WORK ORDER -
Across the whole listing, filter for the string "hexagonal" and copy every line that has it.

EXTRACTED RECORDS -
Calculated properties

DFT-PBEsol gives InGa₄AlN₆ in Cm, monoclinic an electron effective mass of 0.18 electron masses.
revPBE predicts that ScGa₂AlN₄ in Pm, monoclinic ([010] axis strained uniaxially by -2%) has an electron effective mass of 0.28 electron masses.
PBE+D3(BJ) gives AsBiSe2Te in R3m (remark: doubtful: the gap is so narrow that the bands may be inverted) an electron effective mass of 0.14 electron masses.
DFT-PBEsol gives ordered Ge₀.₅Si₀.₅O₂ in Pmn2₁, orthorhombic (+2.4% equibiaxial strain in (001), other strain components zero) an electron effective mass of 0.32 electron masses.
DFT-PBE predicts that BaSrZr₂O₆ in Amm2, orthorhombic (shear strain of +2.25% between the [100] and [010] directions) has an electron effective mass of 0.54 electron masses.
DFT-PBEsol gives ScPO₄ in I4̄, tetragonal (remark: doubtful) an electron effective mass of 5.51 electron masses.
As measured, unstrained CuAlS2 (I-42d) has an electron mass of 0.12 m_e (single crystal, exciton reflectivity analysis). revPBE+D3(BJ) predicts that chalcopyrite CuAlS2 in I-42d (+1% uniaxial strain along [100]) has an electron effective mass of 0.21 electron masses.
DFT-PBE predicts that Ta₂O₅ in Cm, monoclinic ([001] axis strained uniaxially by +1.5%) has an electron effective mass of 2.30 electron masses.
vdW-DF2 gives K₂SbNbO₆ in Pm, monoclinic an electron effective mass of 0.25 electron masses.
DFT-PBEsol predicts that BaCaTi₂O₆ in P4/mmm, tetragonal ((001) plane strained biaxially by +1%) has an electron effective mass of 0.56 electron masses.
DFT-r2SCAN predicts that Na₂AgInF₆ in Fm3̄m, cubic has an electron effective mass of 0.51 electron masses.
Experimentally, unstrained C (diamond, Fd-3m) has an electron mass of 0.386 m_e (single crystal, conductivity, time-resolved cyclotron resonance). DFT (LDA) predicts that hexagonal diamond (C) ((0001) plane strained biaxially by +2%) has an electron effective mass of 0.38 electron masses.
DFT-PBEsol gives ordered Hf₀.₅Ti₀.₅O₂ in P4̄m2, tetragonal (remark: doubtful) an electron effective mass of 1.02 electron masses.
DFT-PBEsol predicts that YSc2InN4 in Cmme has an electron effective mass of 0.25 electron masses.
PBEsol+D3(BJ) predicts that ordered In₀.₅Ga₀.₅Se in R3m, rhombohedral has an electron effective mass of 0.07 electron masses.
RPBE predicts that InAlN2 in Cm (-3% uniaxial strain along [100]) has an electron effective mass of 0.15 electron masses.
DFT (LDA) gives La2GaScO6 in P4/mmm an electron effective mass of 0.58 electron masses.
r2SCAN+D3(BJ)-ATM predicts that Ba3ZrTi2O9 in Amm2 (+2% biaxial strain in the (001) plane) has an electron effective mass of 0.94 electron masses.
DFT-PBE gives Ruddlesden–Popper Sr₃Ti₂O₇ ([110] axis strained uniaxially by -0.8%) an electron effective mass of 0.61 electron masses.
DFT (LDA) gives LuZn₃PAs₂ in P6̄m2, hexagonal (+1% strain along the [0001] axis, no transverse cell relaxation) an electron effective mass of 0.09 electron masses.
DFT-r2SCAN gives ordered Si₀.₅Ge₂.₅N₄ in Pm, monoclinic ([001] axis strained uniaxially by +1.5%) an electron effective mass of 0.29 electron masses.
DFT-PBEsol predicts that rhombohedral BiFeO₃ in R3c, rhombohedral ((0001) plane strained biaxially by +0.75%) has an electron effective mass of 4.31 electron masses.
DFT-r2SCAN predicts that YNbO₄ in P4̄m2, tetragonal (remark: doubtful) has an electron effective mass of 0.69 electron masses.
DFT (LDA) predicts that Sr₂HfTiO₆ in Amm2, orthorhombic ((001) plane strained biaxially by -1.5%) (remark: doubtful: the differences between the cells may be largely numerical noise or rounding) has an electron effective mass of 2.44 electron masses.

An In atom (bonded to 5 O; 3.61 Å from the defect) at an O vacancy holding one H (charge -1; as H on metal; the missing O was bonded to 1 In, 1 Ga and 1 Zn; nearest metals Ga at 1.7 Å, Zn at 1.9 Å, Zn at 2.9 Å, In at 3.2 Å and In at 3.6 Å) in low-density a-InGaZnO$_{4}$ model with ρ = 5.24 g·cm⁻³ was studied in r²SCAN (remark: such values missed their lab check, which had only other elements; a learned potential made the glass; it may ionize in a larger cell; metals trap two of the electrons, and in HSE06 such forms are almost never as stable as charge +1), where its QCC C_Q for In-115 equals 229 MHz and its asymmetry parameter of the nuclear quadrupole interaction equals 0.62. (1-ethyl-1,4-cyclohexadiene)(ethylbenzene)ruthenium adsorbed on a full inhibitor layer of trimethoxy(propyl)silane (bound by Si(nPr)(OMe)3 + H* → SiC5H13O2* + CH4O; 2.8 per nm²) on non-crystalline SiO$_{2}$ with 4.1 surface OH groups per square nanometer (1.45 nm² surface unit cell) was studied in HSE06-D3(BJ)//r2SCAN+rVV10 (remark: not checked against measurements; crowded by its periodic images; one patch of a glass that a learned potential made; the slab has a lower form), where its molecular adsorption energy (negative if bound) equals -0.67 eV.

TASK ANSWER -
Experimentally, unstrained C (diamond, Fd-3m) has an electron mass of 0.386 m_e (single crystal, conductivity, time-resolved cyclotron resonance). DFT (LDA) predicts that hexagonal diamond (C) ((0001) plane strained biaxially by +2%) has an electron effective mass of 0.38 electron masses.
DFT (LDA) gives LuZn₃PAs₂ in P6̄m2, hexagonal (+1% strain along the [0001] axis, no transverse cell relaxation) an electron effective mass of 0.09 electron masses.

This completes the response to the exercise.